**Exercise**
Make an exact copy of the entries below.

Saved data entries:
CaSn3Te4 (Pm-3m); HSE (remark: doubtful: it includes the strain energy of another functional's geometry); energy of mixing ΔE_mix (reference states: SnTe and CaTe, both in space group Fm3̄m): -21.05 meV/atom
CaZn₃O₄ (R3̄m, rhombohedral); GGA-PBEsol (remark: doubtful); m_h* (harmonic average over directions): 0.872 m_e
ordered Pd₄Te₀.₅S₀.₅ (P4̄, tetragonal), (001) in-plane biaxial strain of -2.4%; r²SCAN; minimum optical phonon frequency ω_min at the Γ point (imaginary modes negative): 60.29 cm-1
BeCd₃Te₂Se₂ (Cmm2, orthorhombic); r²SCAN; electron band mass: 0.13 m_e
Sc3Zn2Ge (P-3m1); GGA-PBEsol; enthalpy of formation: -0.55 eV/atom
Pb4ZnS4Te (Imm2); GGA-PBEsol; enthalpy of formation: -0.30 eV/atom
HfCr2SiC4 (P3m1); vdW-DF3-opt1; D(E) averaged from about 0.2 eV below to about 0.2 eV above E_F: 0.453 states/eV per atom
SrLiZn₂Ga (Imm2, orthorhombic); OFR2; V/N: 20.6 Å³ per atom
AlB2-type zirconium diboride (P6/mmm, hexagonal); rev-vdW-DF2; enthalpy of formation: -1.05 eV/atom; vs lab value: formation enthalpy = -322.59 kJ/mol (298 K)
In₃Ga₂Tl₂P₇ (R3m, rhombohedral); HSE; V/N: 24.6 Å³ per atom
ordered Ga₂Se₀.₅S₁.₅Te (Cm, monoclinic); GGA-PBEsol; V/N: 25.9 Å³ per atom
zinc-blende magnesium selenide (F4̄3m, cubic); PET-OMAD-S (machine-learned potential); V/N: 26.2 Å³ per atom
Ge3Si2C3 (Fmm2); MACE-MPA-0 (machine-learned potential); minimum optical phonon frequency ω_min at the Γ point (imaginary modes negative): 154.4 cm-1
MgLaLuSiO6 (R3); GGA-PBEsol; highest Γ-point phonon frequency of the simulation cell: 746.1 cm-1; energy of mixing ΔE_mix (reference states: MgLa₂SiO₆ and MgLu₂SiO₆, both in space group R3̄): 20.06 meV/atom
ordered In₀.₇₅Ga₀.₂₅As₀.₂₅Sb₀.₇₅ (R3m, rhombohedral); MACE-MPA-0 (machine-learned potential); minimum optical phonon frequency ω_min at the Γ point (imaginary modes negative): 30.88 cm-1
MgHg4Se5 (I-4m2); MS-B86bl (remark: doubtful: it includes the strain energy of another functional's geometry); enthalpy of formation: -0.39 eV/atom
Zn₃PI₃ (Pm, monoclinic); PET-MAD-S 1.6+D3(BJ) (machine-learned potential); minimum optical phonon frequency ω_min at the Γ point (imaginary modes negative): 39.37 cm-1
Ag₂CuAuGa₈ (I4/mmm, tetragonal); BEEF-vdW; D(E) averaged from about 0.4 eV below to about 0.4 eV above E_F: 0.347 states/eV per atom
Ag3O2 (R-3m); HSE; V/N: 17.5 Å³ per atom
t-zirconium dioxide, (100) in-plane biaxial strain of +2%; evGW0@PBEsol; calculated lowest direct band-gap energy E_dir: 6.033 eV; vs lab value: ZrO2 (tetragonal, P42/nmc): smallest direct gap = 5.87 eV (film, nanostructure, 5 nm layers in Al2O3 nanolaminate, Al2O3 absorption subtracted, optical transmission and reflection)
KLi2As (R3m); MS0 (remark: doubtful); m_h* (harmonic average over directions): 0.543 m_e
ordered SrSnAs₀.₇₅P₀.₂₅ (Cm, monoclinic); r²SCAN; D(E) averaged from about 0.4 eV below to about 0.4 eV above E_F: 0.436 states/eV per atom; highest Γ-point phonon frequency of the simulation cell: 275.8 cm-1
Ta₂Ga (P6₃/mmc, hexagonal); GGA-PBEsol; enthalpy of formation: -0.14 eV/atom
2H-tungsten diselenide, uniaxial strain ∥ [0001]: -1%; rev-vdW-DF2; ΔE vs. the undeformed cell: 0.406 meV/atom; uniaxial stress (tension positive): -0.539 GPa
MoPt₅ (P6̄2m, hexagonal); GGA-PBEsol; elastic modulus C33: 449.8 GPa; elastic modulus C44: 43.22 GPa; intraband plasma frequency ω_p (isotropic average): 3.960 eV; intraband plasma frequency ω_p (E ∥ ab): 4.359 eV; Drude plasma energy ħω_p along the c axis: 3.008 eV; ρ × λ (directional average): 9.460 10⁻¹⁶ Ω m²
Au₂NiIn (I4̄m2, tetragonal); GGA-PBEsol; compression modulus: 155 GPa
inverse perovskite Ti₃InN; GGA-PBEsol; V/N: 14.3 Å³ per atom
TaHfMoRh (P4mm, tetragonal); HSEsol; calculated bandgap: 0.00 eV
Lu₃BiO₄Br₄ (I4mm, tetragonal); SevenNet-l3i5+D3(BJ) (machine-learned potential); Voigt–Reuss–Hill shear modulus: 22.30 GPa; modulus of elasticity (Hill average): 56.22 GPa; highest Γ-point phonon frequency of the simulation cell: 607.7 cm-1; energy of mixing ΔE_mix (reference states: LuOBr and BiOBr, both in space group P4/nmm): 13.20 meV/atom; Hill-averaged Poisson ratio: 0.260
Ag₄NiAu (P4/mmm, tetragonal), fixed Rh₄NiAu cell; r²SCAN; average nearest-neighbor distance: 2.623 angstrom; ⟨d⟩ from the Ag site to its 12 NNs: 2.707 angstrom
Pb₃MgSe₂Te₂ (R3m, rhombohedral); LDA (remark: doubtful: it includes the strain energy of another functional's geometry); enthalpy of formation: -0.57 eV/atom
ilmenite-type LN (R3̄, rhombohedral), (0001) in-plane biaxial strain of +0.5%; r²SCAN; out-of-plane strain normal to (0001): -0.149 %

**Answer section**
CaSn3Te4 (Pm-3m); HSE (remark: doubtful: it includes the strain energy of another functional's geometry); energy of mixing ΔE_mix (reference states: SnTe and CaTe, both in space group Fm3̄m): -21.05 meV/atom
CaZn₃O₄ (R3̄m, rhombohedral); GGA-PBEsol (remark: doubtful); m_h* (harmonic average over directions): 0.872 m_e
ordered Pd₄Te₀.₅S₀.₅ (P4̄, tetragonal), (001) in-plane biaxial strain of -2.4%; r²SCAN; minimum optical phonon frequency ω_min at the Γ point (imaginary modes negative): 60.29 cm-1
BeCd₃Te₂Se₂ (Cmm2, orthorhombic); r²SCAN; electron band mass: 0.13 m_e
Sc3Zn2Ge (P-3m1); GGA-PBEsol; enthalpy of formation: -0.55 eV/atom
Pb4ZnS4Te (Imm2); GGA-PBEsol; enthalpy of formation: -0.30 eV/atom
HfCr2SiC4 (P3m1); vdW-DF3-opt1; D(E) averaged from about 0.2 eV below to about 0.2 eV above E_F: 0.453 states/eV per atom
SrLiZn₂Ga (Imm2, orthorhombic); OFR2; V/N: 20.6 Å³ per atom
AlB2-type zirconium diboride (P6/mmm, hexagonal); rev-vdW-DF2; enthalpy of formation: -1.05 eV/atom; vs lab value: formation enthalpy = -322.59 kJ/mol (298 K)
In₃Ga₂Tl₂P₇ (R3m, rhombohedral); HSE; V/N: 24.6 Å³ per atom
ordered Ga₂Se₀.₅S₁.₅Te (Cm, monoclinic); GGA-PBEsol; V/N: 25.9 Å³ per atom
zinc-blende magnesium selenide (F4̄3m, cubic); PET-OMAD-S (machine-learned potential); V/N: 26.2 Å³ per atom
Ge3Si2C3 (Fmm2); MACE-MPA-0 (machine-learned potential); minimum optical phonon frequency ω_min at the Γ point (imaginary modes negative): 154.4 cm-1
MgLaLuSiO6 (R3); GGA-PBEsol; highest Γ-point phonon frequency of the simulation cell: 746.1 cm-1; energy of mixing ΔE_mix (reference states: MgLa₂SiO₆ and MgLu₂SiO₆, both in space group R3̄): 20.06 meV/atom
ordered In₀.₇₅Ga₀.₂₅As₀.₂₅Sb₀.₇₅ (R3m, rhombohedral); MACE-MPA-0 (machine-learned potential); minimum optical phonon frequency ω_min at the Γ point (imaginary modes negative): 30.88 cm-1
MgHg4Se5 (I-4m2); MS-B86bl (remark: doubtful: it includes the strain energy of another functional's geometry); enthalpy of formation: -0.39 eV/atom
Zn₃PI₃ (Pm, monoclinic); PET-MAD-S 1.6+D3(BJ) (machine-learned potential); minimum optical phonon frequency ω_min at the Γ point (imaginary modes negative): 39.37 cm-1
Ag₂CuAuGa₈ (I4/mmm, tetragonal); BEEF-vdW; D(E) averaged from about 0.4 eV below to about 0.4 eV above E_F: 0.347 states/eV per atom
Ag3O2 (R-3m); HSE; V/N: 17.5 Å³ per atom
t-zirconium dioxide, (100) in-plane biaxial strain of +2%; evGW0@PBEsol; calculated lowest direct band-gap energy E_dir: 6.033 eV; vs lab value: ZrO2 (tetragonal, P42/nmc): smallest direct gap = 5.87 eV (film, nanostructure, 5 nm layers in Al2O3 nanolaminate, Al2O3 absorption subtracted, optical transmission and reflection)
KLi2As (R3m); MS0 (remark: doubtful); m_h* (harmonic average over directions): 0.543 m_e
ordered SrSnAs₀.₇₅P₀.₂₅ (Cm, monoclinic); r²SCAN; D(E) averaged from about 0.4 eV below to about 0.4 eV above E_F: 0.436 states/eV per atom; highest Γ-point phonon frequency of the simulation cell: 275.8 cm-1
Ta₂Ga (P6₃/mmc, hexagonal); GGA-PBEsol; enthalpy of formation: -0.14 eV/atom
2H-tungsten diselenide, uniaxial strain ∥ [0001]: -1%; rev-vdW-DF2; ΔE vs. the undeformed cell: 0.406 meV/atom; uniaxial stress (tension positive): -0.539 GPa
MoPt₅ (P6̄2m, hexagonal); GGA-PBEsol; elastic modulus C33: 449.8 GPa; elastic modulus C44: 43.22 GPa; intraband plasma frequency ω_p (isotropic average): 3.960 eV; intraband plasma frequency ω_p (E ∥ ab): 4.359 eV; Drude plasma energy ħω_p along the c axis: 3.008 eV; ρ × λ (directional average): 9.460 10⁻¹⁶ Ω m²
Au₂NiIn (I4̄m2, tetragonal); GGA-PBEsol; compression modulus: 155 GPa
inverse perovskite Ti₃InN; GGA-PBEsol; V/N: 14.3 Å³ per atom
TaHfMoRh (P4mm, tetragonal); HSEsol; calculated bandgap: 0.00 eV
Lu₃BiO₄Br₄ (I4mm, tetragonal); SevenNet-l3i5+D3(BJ) (machine-learned potential); Voigt–Reuss–Hill shear modulus: 22.30 GPa; modulus of elasticity (Hill average): 56.22 GPa; highest Γ-point phonon frequency of the simulation cell: 607.7 cm-1; energy of mixing ΔE_mix (reference states: LuOBr and BiOBr, both in space group P4/nmm): 13.20 meV/atom; Hill-averaged Poisson ratio: 0.260
Ag₄NiAu (P4/mmm, tetragonal), fixed Rh₄NiAu cell; r²SCAN; average nearest-neighbor distance: 2.623 angstrom; ⟨d⟩ from the Ag site to its 12 NNs: 2.707 angstrom
Pb₃MgSe₂Te₂ (R3m, rhombohedral); LDA (remark: doubtful: it includes the strain energy of another functional's geometry); enthalpy of formation: -0.57 eV/atom
ilmenite-type LN (R3̄, rhombohedral), (0001) in-plane biaxial strain of +0.5%; r²SCAN; out-of-plane strain normal to (0001): -0.149 %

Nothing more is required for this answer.